With the line containing "crystal & symmetry" as the first and the final line of the entries as the last, repeat exactly the lines in that span, including both.

Stored items:
....
Calculated properties

crystal & symmetry & method & remark & formation energy per atom [eV atom⁻¹] \\
\hline
SnZnCu$_2$O$_4$ & P-3m1 & revTPSS & doubtful: it includes the strain energy of another functional's geometry & -0.78 \\
Mn$_2$K$_2$RbF$_7$ & I4/mmm & PBE+U & - & -3.02 \\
....
Final answer:
crystal & symmetry & method & remark & formation energy per atom [eV atom⁻¹] \\
\hline
SnZnCu$_2$O$_4$ & P-3m1 & revTPSS & doubtful: it includes the strain energy of another functional's geometry & -0.78 \\
Mn$_2$K$_2$RbF$_7$ & I4/mmm & PBE+U & - & -3.02 \\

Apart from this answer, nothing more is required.